Work item: Produce exactly the lines starting at the one containing "NiAs-type titanium monosulfide" and ending at the last line of the material, with nothing added.

::: Exercise material

DFT results

compound & space group & case & method & ⟨ε$_{⊥}$⟩ [%] \\
\hline
MgZnO2 & P4/mmm & +3% uniaxial strain along [110] & r2SCAN meta-GGA & -0.850 \\
NiAs-type titanium monosulfide & - & [1$\bar{1}$00] axis strained uniaxially by -1.2% & r2SCAN meta-GGA & 0.367 \\
tetragonal Mg$_{2}$ZnO$_{3}$ & I4/mmm & [001] axis strained uniaxially by +1.6% & r2SCAN meta-GGA & -0.434 \\
δ-Sb$_{2}$Te & - & [1$\bar{1}$00] axis strained uniaxially by -0.8% & r2SCAN+D3(BJ) & 0.294 \\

::::::

Result for this task:
NiAs-type titanium monosulfide & - & [1$\bar{1}$00] axis strained uniaxially by -1.2% & r2SCAN meta-GGA & 0.367 \\
tetragonal Mg$_{2}$ZnO$_{3}$ & I4/mmm & [001] axis strained uniaxially by +1.6% & r2SCAN meta-GGA & -0.434 \\
δ-Sb$_{2}$Te & - & [1$\bar{1}$00] axis strained uniaxially by -0.8% & r2SCAN+D3(BJ) & 0.294 \\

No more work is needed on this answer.